■ TASK STATEMENT
Keeping every character in place, output all the data.

- Opening Delimiter -

   1 F= -.73767274E+03 E0= -.73767274E+03  d E =-.123467E-22

  FREE ENERGIE OF THE ION-ELECTRON SYSTEM (eV)
  ---------------------------------------------------
  free  energy   TOTEN  =      -737.67273742 eV

  energy  without entropy=     -737.67273742  energy(sigma->0) =     -737.67273742

 dipolmoment           0.000000      0.000000      0.051198 electrons x Angstroem

 POSITION                                       TOTAL-FORCE (eV/Angst)
 -----------------------------------------------------------------------------------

- Closing Delimiter -

■ RESULT
   1 F= -.73767274E+03 E0= -.73767274E+03  d E =-.123467E-22

  FREE ENERGIE OF THE ION-ELECTRON SYSTEM (eV)
  ---------------------------------------------------
  free  energy   TOTEN  =      -737.67273742 eV

  energy  without entropy=     -737.67273742  energy(sigma->0) =     -737.67273742

 dipolmoment           0.000000      0.000000      0.051198 electrons x Angstroem

 POSITION                                       TOTAL-FORCE (eV/Angst)
 -----------------------------------------------------------------------------------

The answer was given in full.